== Task ==
Within the entries below, find each line containing the word "vectors" and copy it.

(Entries taken from a collection)
# Phonons of MgGaBO4 in DFT: Mg3Ga2B4O12

Calculated with VASP (r²SCAN+rVV10) and phonopy.

## The displacements

| Run | Atom | Displacement (Å) | Energy above the undisplaced cell (meV) | Restoring force over displacement (eV/Å²) | Electronic steps |
| --- | --- | --- | --- | --- | --- |
| 1 | Mg 1 | −0.0142 −0.0141 0.0000 | 2.79 | 13.433 | 47 |
| 2 | Mg 1 | 0.0000 0.0000 −0.0200 | 1.82 | 9.292 | 39 |
| 3 | Ga 13 | −0.0142 −0.0141 0.0000 | 3.67 | 17.376 | 41 |
| 4 | Ga 13 | 0.0000 0.0000 −0.0200 | 3.34 | 15.026 | 32 |
| 5 | B 25 | −0.0142 −0.0141 0.0000 | 7.62 | 38.377 | 29 |
| 6 | B 25 | 0.0000 0.0000 −0.0200 | 7.80 | 41.726 | 49 |
| 7 | O 37 | −0.0142 −0.0141 0.0000 | 3.02 | 14.992 | 34 |
| 8 | O 37 | 0.0000 0.0000 −0.0200 | 4.15 | 18.588 | 53 |
| 9 | O 49 | −0.0142 −0.0141 0.0000 | 6.68 | 31.446 | 37 |
| 10 | O 49 | 0.0000 0.0000 −0.0200 | 2.07 | 10.379 | 38 |
| 11 | O 61 | −0.0142 −0.0141 0.0000 | 2.36 | 13.598 | 30 |
| 12 | O 61 | 0.0000 0.0000 −0.0200 | 6.13 | 28.807 | 71 |
| 13 | O 73 | −0.0142 −0.0141 0.0000 | 2.58 | 14.910 | 63 |
| 14 | O 73 | 0.0000 0.0000 −0.0200 | 6.71 | 32.838 | 39 |
| 15 | Mg 1 | 0.0142 0.0141 0.0000 | 2.46 | 13.062 | 36 |
| 16 | Mg 1 | 0.0000 0.0000 0.0200 | 1.81 | 8.975 | 56 |
| 17 | Ga 13 | 0.0142 0.0141 0.0000 | 3.51 | 18.328 | 88 |
| 18 | Ga 13 | 0.0000 0.0000 0.0200 | 3.40 | 17.153 | 35 |
| 19 | B 25 | 0.0142 0.0141 0.0000 | 7.22 | 36.931 | 34 |
| 20 | B 25 | 0.0000 0.0000 0.0200 | 8.78 | 41.815 | 40 |
| 21 | O 37 | 0.0142 0.0141 0.0000 | 2.78 | 14.067 | 43 |
| 22 | O 37 | 0.0000 0.0000 0.0200 | 3.29 | 18.649 | 41 |
| 23 | O 49 | 0.0142 0.0141 0.0000 | 5.99 | 32.001 | 38 |
| 24 | O 49 | 0.0000 0.0000 0.0200 | 2.05 | 10.325 | 42 |
| 25 | O 61 | 0.0142 0.0141 0.0000 | 3.24 | 14.114 | 34 |
| 26 | O 61 | 0.0000 0.0000 0.0200 | 5.76 | 30.714 | 41 |
| 27 | O 73 | 0.0142 0.0141 0.0000 | 3.62 | 15.305 | 27 |
| 28 | O 73 | 0.0000 0.0000 0.0200 | 6.06 | 31.019 | 55 |

## The run that the report quotes

```
DAV:  34    -0.764627175684E+03    0.80673E-04   -0.38687E-05   536   0.327E-02    0.888E-02
DAV:  35    -0.764627212513E+03   -0.36829E-04   -0.74602E-06   568   0.208E-02    0.825E-02
DAV:  36    -0.764627175892E+03    0.36621E-04   -0.74165E-06   536   0.148E-02    0.871E-02
DAV:  37    -0.764627161717E+03    0.14175E-04   -0.33684E-06   536   0.124E-02    0.887E-02
DAV:  38    -0.764627132188E+03    0.29529E-04   -0.23462E-06   456   0.169E-02    0.908E-02
DAV:  39    -0.764627126348E+03    0.58393E-05   -0.24589E-06   448   0.503E-03    0.914E-02
DAV:  40    -0.764627125473E+03    0.87528E-06   -0.47290E-07   448   0.587E-03
   1 F= -.76462713E+03 E0= -.76462713E+03  d E =-.790500E-27
```

```
  FREE ENERGIE OF THE ION-ELECTRON SYSTEM (eV)
  ---------------------------------------------------
  free  energy   TOTEN  =      -764.62712547 eV

  energy  without entropy=     -764.62712547  energy(sigma->0) =     -764.62712547
 POSITION                                       TOTAL-FORCE (eV/Angst)
 -----------------------------------------------------------------------------------
     -7.67470     -2.28874     -3.42646        -0.009953      0.000000     -0.844852
     -7.67470     -5.34040     -3.44646         0.017717     -0.000990     -0.033711
     -7.67470     -8.39205     -3.44646         0.017717      0.000990     -0.033711
     -1.51669     -0.76291     -5.84096        -0.008875      0.000069      0.008926
     -1.51669     -3.81457     -5.84096        -0.008875     -0.000069      0.008926
     -1.51669     -6.86622     -5.84096        -0.015316      0.000000      0.009802
     -6.11238     -0.76291     -8.09017        -0.015923     -0.000671      0.017975
     -6.11238     -3.81457     -8.09017        -0.015923      0.000671      0.017975
     -6.11238     -6.86622     -8.09017        -0.016027      0.000000     -0.000516
     -3.07900     -2.28874     -1.19725         0.025270      0.000000      0.004610
     -3.07900     -5.34040     -1.19725         0.017114     -0.000532      0.005929
     -3.07900     -8.39205     -1.19725         0.017114      0.000532      0.005929
     -4.51424     -2.28874     -5.71796         0.026085      0.000000      0.017945
     -4.51424     -5.34040     -5.71796         0.003526     -0.002009      0.026329
     -4.51424     -8.39205     -5.71796         0.003526      0.002009      0.026329
     -4.67715     -0.76291     -3.56945         0.004796      0.004563     -0.010670
     -4.67715     -3.81457     -3.56945         0.004796     -0.004563     -0.010670
     -4.67715     -6.86622     -3.56945         0.000325      0.000000     -0.022662
     -0.08145     -0.76291     -1.07426         0.013336     -0.009810      0.018265
     -0.08145     -3.81457     -1.07426         0.013336      0.009810      0.018265
     -0.08145     -6.86622     -1.07426         0.000091      0.000000      0.026639
     -9.10993     -2.28874     -8.21316         0.002287      0.000000     -0.037207
     -9.10993     -5.34040     -8.21316         0.001471      0.001234     -0.033043
     -9.10993     -8.39205     -8.21316         0.001471     -0.001234     -0.033043
     -9.00274     -2.28874     -3.44530         0.042976      0.000000      0.100992
     -9.00274     -5.34040     -3.44530         0.026593      0.001085      0.005921
     -9.00274     -8.39205     -3.44530         0.026593     -0.001085      0.005921
     -0.18864     -0.76291     -5.84212        -0.038568      0.004548     -0.002009
     -0.18864     -3.81457     -5.84212        -0.038568     -0.004548     -0.002009
     -0.18864     -6.86622     -5.84212        -0.028406      0.000000     -0.000617
     -4.78434     -0.76291     -8.08900        -0.027724      0.000929     -0.007784
     -4.78434     -3.81457     -8.08900        -0.027724     -0.000929     -0.007784
     -4.78434     -6.86622     -8.08900        -0.027340      0.000000     -0.002936
     -4.40705     -2.28874     -1.19841         0.006525      0.000000     -0.002800
     -4.40705     -5.34040     -1.19841         0.024851      0.001763      0.001334
     -4.40705     -8.39205     -1.19841         0.024851     -0.001763      0.001334
     -6.95596     -2.28874     -4.65356        -0.123926      0.000000      0.301947
     -6.95596     -5.34040     -4.65356        -0.033157     -0.013136      0.022972
     -6.95596     -8.39205     -4.65356        -0.033157      0.013136      0.022972
     -2.23543     -0.76291     -4.63385         0.030715      0.001413     -0.011691
     -2.23543     -3.81457     -4.63385         0.030715     -0.001413     -0.011691
     -2.23543     -6.86622     -4.63385         0.030061      0.000000     -0.013955
     -6.83112     -0.76291     -0.00985         0.023047     -0.010972     -0.011371
     -6.83112     -3.81457     -0.00985         0.023047      0.010972     -0.011371
     -6.83112     -6.86622     -0.00985         0.027505      0.000000      0.009684
     -2.36026     -2.28874     -9.27756        -0.031272      0.000000     -0.018560
     -2.36026     -5.34040     -9.27756        -0.028120      0.000919     -0.015693
     -2.36026     -8.39205     -9.27756        -0.028120     -0.000919     -0.015693
     -6.96439     -2.28874     -2.24073         0.116944      0.000000      0.351983
     -6.96439     -5.34040     -2.24073        -0.028630      0.012189      0.020997
     -6.96439     -8.39205     -2.24073        -0.028630     -0.012189      0.020997
     -2.22700     -0.76291     -7.04669         0.028113      0.000501     -0.018099
     -2.22700     -3.81457     -7.04669         0.028113     -0.000501     -0.018099
     -2.22700     -6.86622     -7.04669         0.030594      0.000000     -0.015760
     -6.82269     -0.76291     -6.88444         0.033160      0.009211     -0.014383
     -6.82269     -3.81457     -6.88444         0.033160     -0.009211     -0.014383
     -6.82269     -6.86622     -6.88444         0.030240      0.000000      0.006875
     -2.36869     -2.28874     -2.40298        -0.033201      0.000000     -0.004973
     -2.36869     -5.34040     -2.40298        -0.028683      0.000297     -0.009033
     -2.36869     -8.39205     -2.40298        -0.028683     -0.000297     -0.009033
     -8.23397     -2.28874     -6.36841         0.030168      0.000000      0.043636
     -8.23397     -5.34040     -6.36841         0.013709      0.005958      0.004364
     -8.23397     -8.39205     -6.36841         0.013709     -0.005958      0.004364
     -0.95741     -0.76291     -2.91901        -0.018417      0.003673     -0.007002
     -0.95741     -3.81457     -2.91901        -0.018417     -0.003673     -0.007002
     -0.95741     -6.86622     -2.91901        -0.011290      0.000000     -0.001875
     -5.55310     -0.76291     -1.72470         0.020245      0.028210      0.003609
     -5.55310     -3.81457     -1.72470         0.020245     -0.028210      0.003609
     -5.55310     -6.86622     -1.72470        -0.006247      0.000000     -0.002395
     -3.63828     -2.28874     -7.56271         0.007760      0.000000      0.010310
     -3.63828     -5.34040     -7.56271         0.009148      0.000884      0.004687
     -3.63828     -8.39205     -7.56271         0.009148     -0.000884      0.004687
     -8.12745     -2.28874     -0.63280        -0.024934      0.000000      0.099279
     -8.12745     -5.34040     -0.63280         0.008892     -0.009971      0.015835
     -8.12745     -8.39205     -0.63280         0.008892      0.009971      0.015835
     -1.06393     -0.76291     -8.65462        -0.016962      0.001959      0.003167
     -1.06393     -3.81457     -8.65462        -0.016962     -0.001959      0.003167
     -1.06393     -6.86622     -8.65462        -0.011547      0.000000     -0.005667
     -5.65962     -0.76291     -5.27651        -0.053381     -0.048548      0.027928
     -5.65962     -3.81457     -5.27651        -0.053381      0.048548      0.027928
     -5.65962     -6.86622     -5.27651        -0.013525      0.000000      0.010698
     -3.53176     -2.28874     -4.01091         0.004471      0.000000     -0.022708
     -3.53176     -5.34040     -4.01091         0.007847      0.004462     -0.012206
     -3.53176     -8.39205     -4.01091         0.007847     -0.004462     -0.012206
 -----------------------------------------------------------------------------------
    total drift:                                0.001680     -0.000000      0.002514
```

## Frequencies at the wave vectors that the supercell holds, in THz

(0.333, 0.000, 0.000): 3.77 3.81 4.24 4.45 4.63 4.87 5.69 5.83 6.30 6.35 6.40 6.43 7.30 7.39 7.39 7.58 7.63 7.70 8.16 8.19 8.46 8.49 8.82 9.04 9.12 9.24 9.80 9.96 10.02 10.03 10.07 10.19 10.31 10.59 10.99 11.03 11.54 11.83 11.99 12.03 12.39 12.42 12.50 12.52 13.27 13.88 14.00 14.02 14.43 14.74 14.75 14.85 15.41 15.44 16.02 16.95 17.56 17.93 18.41 18.61 18.71 19.12 19.19 19.28 19.30 19.55 19.63 19.65 23.50 23.51 23.54 24.02 27.89 28.05 28.17 28.50 33.60 33.62 35.24 35.27 40.87 41.37 41.73 41.80

Further known sources of error: the mesh of k-points or wave vectors.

== Written solution ==
## Frequencies at the wave vectors that the supercell holds, in THz
Further known sources of error: the mesh of k-points or wave vectors.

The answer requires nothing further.